> Requirement
A line qualifies if it holds the string "measurements". Copy every qualifying line from the records.

..............................

| Crystal | Symmetry | System | Theory | Remark | Result |
|---|---|---|---|---|---|
| tetragonal (P42/nmc) ZrO2 with Al on 3.12% of the cation sites, Sc on 3.12% of the cation sites and compensating vacancies on 1.56% of the O sites | - | stress-free, one quasi-random Zr30AlScO63 cell | HSE06 hybrid DFT | the same calculation in r2SCAN+rVV10 missed its lab check | mean static k value at fixed strain 52.7; lowest principal static κ at fixed strain 19.8; intermediate principal clamped static permittivity ε^S 58.4; largest principal static ε_r at constant strain 79.8 |
| gaseous hydrogen peroxide (H2O2) | - | O atom (bonded to H and O; one of 2 alike), gas phase, single molecule | PBEsol ΔSCF on r2SCAN+rVV10 geometries | - | O 1s XPS binding energy on the vacuum scale with single-line experimental calibration 540.97 eV; O 1s binding energy shift relative to O bonded to 2 H in gas-phase H2O 1.07 eV |
| clean TiN(100) vs. a-SiO2 with 4.1 OH/nm² | - | initial uptake of tricarbonyl(trimethylenemethane)ruthenium after the inhibitor thiophene (100 Pa; a full layer wherever it stays), precursor pressure at the surface 10 Pa | transition-state theory on r2SCAN+rVV10 (no better than guessing on published processes) | this method missed its lab check on sticking probabilities; first steps on ideal surfaces, not a film's selectivity; one patch of a glass that a learned potential made; the limits are for a further step that takes 1 s or no time; the reference surface relaxed to a lower form; the slab has a lower form; this approach missed its lab check on selectivity | log₁₀ of uptake rate on TiN(100) over SiO2 (lower limit, 250 °C) 3.7; log₁₀ of uptake rate on TiN(100) over SiO2 (lower limit, 350 °C) -8.2; upper bound on log10(r_TiN(100)/r_SiO2) at 250 °C 8.7; upper bound on log10(r_TiN(100)/r_SiO2) at 350 °C -4.9 |
| gas-phase ion-pair formation e⁻ + ZnCl(hmds) → Zn(hmds)⁺ + Cl⁻ + e⁻ | - | hmds: bis(trimethylsilyl)amido | B2GP-PLYP-D3(BJ)//ωB97X-D3(BJ) | not checked against measurements | E_th (thermochemical, 0 K) 8.40 eV |
| ZnGaInO4 | P2/m | Al–vacancy complex (AlZn–VO), with an ordered cation distribution, O site with local environment 2 Ga + 2 Zn, mean neighbour distance 2.03 Å, net spin moment 1 μB when the charge is +2 and 0 μB when it is +1, in a metastable geometry when it is +2 | r2SCAN meta-GGA | one charge is never the lowest (negative U); the pair isn't bound at some charges; from an extrapolated curve; such barriers missed their lab check, and real ones can be far lower | height of the crossing point above the initial-state minimum in the configuration coordinate diagram, electron capture at q = +2 0.00 eV |
| Pt3Ge | I4/mcm | r2SCAN-relaxed structure | HSE06 + Boltzmann transport with a constant mean free path | the same calculation in r2SCAN missed its lab check; the lattice has imaginary phonons at 295 K in one or more functionals | 295 K Hall concentration (unsigned, from the mean Hall coefficient) 0.705 ×10²² cm⁻³; Hall mobility at 295 K divided by the mean free path in nm 1.19 cm²/(V s) |
| amorphous Ga2O3 | - | H atom (neighbours Ga at 1.55 Å (which has 3 O), Ga at 1.93 Å (4 O); nearest O at 2.42 and 2.47 Å) at an O vacancy holding one H (charge -1; as H on metal; the missing O was bonded to 3 Ga; nearest metals Ga at 1.3 Å, Ga at 1.6 Å, Ga at 2.6 Å, Ga at 3.5 Å and Ga at 3.5 Å) | LAK on r2SCAN geometries | such values missed their lab check, which had only other elements; a learned potential made the glass; metals trap two of the electrons, and in HSE06 such forms are almost never as stable as charge +1 | NQCC C_Q for ²H 0.105 MHz; asymmetry parameter of the nuclear quadrupole interaction 0.03 |
| perovskite modification of CaGeO3 | - | SG Pnma, stress = 0 | r2SCAN+rVV10 | not checked against measurements | effective coordination number of Ge 6; maximum Ge displacement from the ideal position 0.00 angstrom; maximum O displacement from the ideal position 0.38 angstrom |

..............................

> Task output
| gas-phase ion-pair formation e⁻ + ZnCl(hmds) → Zn(hmds)⁺ + Cl⁻ + e⁻ | - | hmds: bis(trimethylsilyl)amido | B2GP-PLYP-D3(BJ)//ωB97X-D3(BJ) | not checked against measurements | E_th (thermochemical, 0 K) 8.40 eV |
| perovskite modification of CaGeO3 | - | SG Pnma, stress = 0 | r2SCAN+rVV10 | not checked against measurements | effective coordination number of Ge 6; maximum Ge displacement from the ideal position 0.00 angstrom; maximum O displacement from the ideal position 0.38 angstrom |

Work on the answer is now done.